» **What needs to be done**
In the data, find the word "r²SCAN" and copy out every line that has it.

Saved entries
Computed values

Formula	Symmetry	System	Functional	Remark	Result
amorphous oxide of Ga and Zn in the atomic ratio 1:2	-	Ga atom (bonded to 4 O; 2.36 Å from the defect) at interstitial H (charge +1; as a hydroxyl; nearest metals Ga at 2.4 Å, Zn at 2.4 Å, Zn at 2.4 Å, Zn at 2.7 Å and Zn at 2.9 Å)	HSE06 on r2SCAN geometries	such values missed their lab check; a learned potential made the glass; includes a lasting rearrangement of the glass	nuclear quadrupole coupling constant C_Q of ⁷¹Ga 13.2 MHz
gaseous AlC8ClH19N in the saturated vapor over solid Al2(NEt2)2(tBu)2Cl2	-	hypothetical molecular crystal built by substitution in the Ga analogue's structure, P-1, 1 f.u. in the primitive cell	r2SCAN+rVV10//rev-vdW-DF2	the same calculation in rev-vdW-DF2 missed its lab check on differences between like compounds; melting and decomposition are ignored	mole fraction x at the 1 Torr vapor-pressure temperature 1e-05
α-cristobalite SiO2(101) with 4.9 single silanols per nm², after replacing 1.2 OH per nm² by F	-	1.63 nm² cell	rev-vdW-DF2//r2SCAN+rVV10	-	E_vac(modified) − E_vac(unmodified), each relative to the potential deep in the slab 0.14 eV
clean Si(001)-2×1, strained by +3.0% in its plane	-	reaction Al (adatom) + Si (top layer) → Al (top layer) + Si (adatom) (incorporation of an adatom), 2.51 nm² cell	r2SCAN+rVV10	a bare dimer is flat rather than buckled in some state; on this stretched face a flat dimer may be lower	mean bond length ⟨d(Al–host)⟩ for Al in the first surface layer 2.45 angstrom
InAs (F-43m) with Be on 6.25% of the In sites (1.1×10²¹ cm⁻³)	-	periodic array of neutral dopants, at the undoped r2SCAN+rVV10 lattice, no spin-orbit coupling	LAK on r2SCAN geometries	not checked against measurements	depth of the Fermi level below the VBM (pristine host, same hole density, compensating jellium) 0.271 eV
Ti38B25N37, amorphous phase	-	equal spin-up and spin-down densities imposed	RPBE on rescaled r2SCAN cells	not checked against measurements; a learned potential made the glass	material density 4.14 g/cc
polar Pca2₁ orthorhombic ZrO2	-	(001)-oriented film under +1% epitaxial (biaxial) strain, coherent polarization switching through the tetragonal phase	r²SCAN	the same calculation in r2SCAN+rVV10 missed its lab check; real films switch at far lower fields	intrinsic coercive field from the maximum slope of the switching path, forward 9.9 MV/cm; intrinsic switching field from the maximum slope of the energy path, backward 9.8 MV/cm
BN	F-43m	four-layer hexagonal inclusion on (111), for the pair of bounding faces	PBEsol on r2SCAN geometries	-	electron potential-energy step across the fault, towards the cation face 0.169 eV
monoclinic HfO2	-	B replacing Hf, charge 0, C1 symmetry, local vibrational mode: the highest of 3, mainly a stretch of O-B	r²SCAN	-	fraction of the mode's kinetic energy localized on the defect's B atom 0.74; fraction of the mode's kinetic energy on one O atom 1.36 Å from the defect B atom 0.18; fraction of the mode's kinetic energy on one O atom 1.38 Å from the defect B atom 0.05
MoSi2	-	[1-11] step on the (110) surface, C11b structure, unreconstructed, one layer high, from the vicinal (2 1 -1) surface with terraces 5.9 Å wide, lowest-energy edge termination in PBEsol at midway chemical potentials, whose least coordinated atom is Si with 5 neighbours, stoichiometric, for the Mo atom with 9 neighbours within 3.13 Å	GGA-PBEsol	-	outward relaxation perpendicular to the vicinal surface relative to the bulk-terminated position -0.03 angstrom; average bond length change relative to bulk -0.5 %; centroid of the occupied d-projected DOS with respect to EF -2.59 eV
clean Si0.5Ge0.5(100)-p(2×2) with buckled dimers and adsorbed NO	-	coverage 0.82 per nm², reacted: split into N (on Ge and Si) and O (on Ge and Si), 1 N-O bond opened	HSE06-D3//r2SCAN+rVV10	the same calculation in r2SCAN+rVV10 missed its lab check; one random arrangement of the alloy; other products may be lower	reactive adsorption energy relative to the gas-phase molecule (negative = exothermic) -4.03 eV
Al-segregated Mo(110)/TiN(001) coincidence interface	-	A = 0.84 nm² per solute, coincidence lattice of 12:10 surface meshes, azimuthal rotation 26.2°, TiN strained by -1.9% and -4.1%	GGA-PBEsol	the same calculation in r2SCAN missed its lab check; an idealized interface, with no sites tried inside the TiN; the fracture surfaces are metastable	Rice-Wang change in cleavage work per impurity atom (negative when embrittling), impurity left on the TiN side of the cleaved interface 1.88 eV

» **Response area**
polar Pca2₁ orthorhombic ZrO2	-	(001)-oriented film under +1% epitaxial (biaxial) strain, coherent polarization switching through the tetragonal phase	r²SCAN	the same calculation in r2SCAN+rVV10 missed its lab check; real films switch at far lower fields	intrinsic coercive field from the maximum slope of the switching path, forward 9.9 MV/cm; intrinsic switching field from the maximum slope of the energy path, backward 9.8 MV/cm
monoclinic HfO2	-	B replacing Hf, charge 0, C1 symmetry, local vibrational mode: the highest of 3, mainly a stretch of O-B	r²SCAN	-	fraction of the mode's kinetic energy localized on the defect's B atom 0.74; fraction of the mode's kinetic energy on one O atom 1.36 Å from the defect B atom 0.18; fraction of the mode's kinetic energy on one O atom 1.38 Å from the defect B atom 0.05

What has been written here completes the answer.